## EXERCISE BRIEF
From the entries below, please output exactly the lines starting at the one containing "R-3c AlF3(0001)/Pn-3m SiC2N4(111)" and ending at the one containing "Pnma Cr3C2(001)/Fm-3m CdF2(110)", both included.

## THE INPUT
These calculated values have been blurred a little, so none is exact

| crystal | system | method | remark | binding energy (positive if they attract) (N_O(-1) + Si_Hf(-2) → N_O–Si_Hf(-3)) [eV] |
|---|---|---|---|---|
| monoclinic HfO2 | N on O's site next to Si on Hf's site | approximate HSE06 | some electrons of N_O–Si_Hf(-3) may be the host's own; some electrons of Si_Hf(-2) may be the host's own | -0.3 |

Estimates for ideal, clean interfaces

Crystal  Theory  Remark  W_sep [J/m²]
I4/mmm Pt2Si(112) on Pnma Sr2Sn(100)  surrogate r2SCAN+rVV10  this method failed a lab check: work of separation  2.2
N-terminated Ta2N(0001) with a Ni(001) overlayer  surrogate r2SCAN+rVV10  this method has passed no lab check, and failed one on pairs that react  3.2
R-3c AlF3(0001)/Pn-3m SiC2N4(111) stack  surrogate r2SCAN+rVV10  -  1
Cmc21 WP2(010) on R-3 TiNb3O6(10-11)  surrogate r2SCAN+rVV10  this method failed a lab check: work of separation  0.8
P-3m1 CaI2(0001)/Fm-3m Rb2PtCl6(111) stack  surrogate r2SCAN+rVV10  -  0.2
Pnma Cr3C2(001)/Fm-3m CdF2(110) stack  surrogate r2SCAN+rVV10  this method failed a lab check: work of separation  1.9
Cmcm HfSi2(010)/P6/mmm YCu5(0001) stack  surrogate r2SCAN+rVV10  -  3.5
Fm-3m K2Te(111) on P3m1 CuScS2(11-20)  surrogate r2SCAN+rVV10  -  0.4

## REPLY TO THE EXERCISE
R-3c AlF3(0001)/Pn-3m SiC2N4(111) stack  surrogate r2SCAN+rVV10  -  1
Cmc21 WP2(010) on R-3 TiNb3O6(10-11)  surrogate r2SCAN+rVV10  this method failed a lab check: work of separation  0.8
P-3m1 CaI2(0001)/Fm-3m Rb2PtCl6(111) stack  surrogate r2SCAN+rVV10  -  0.2
Pnma Cr3C2(001)/Fm-3m CdF2(110) stack  surrogate r2SCAN+rVV10  this method failed a lab check: work of separation  1.9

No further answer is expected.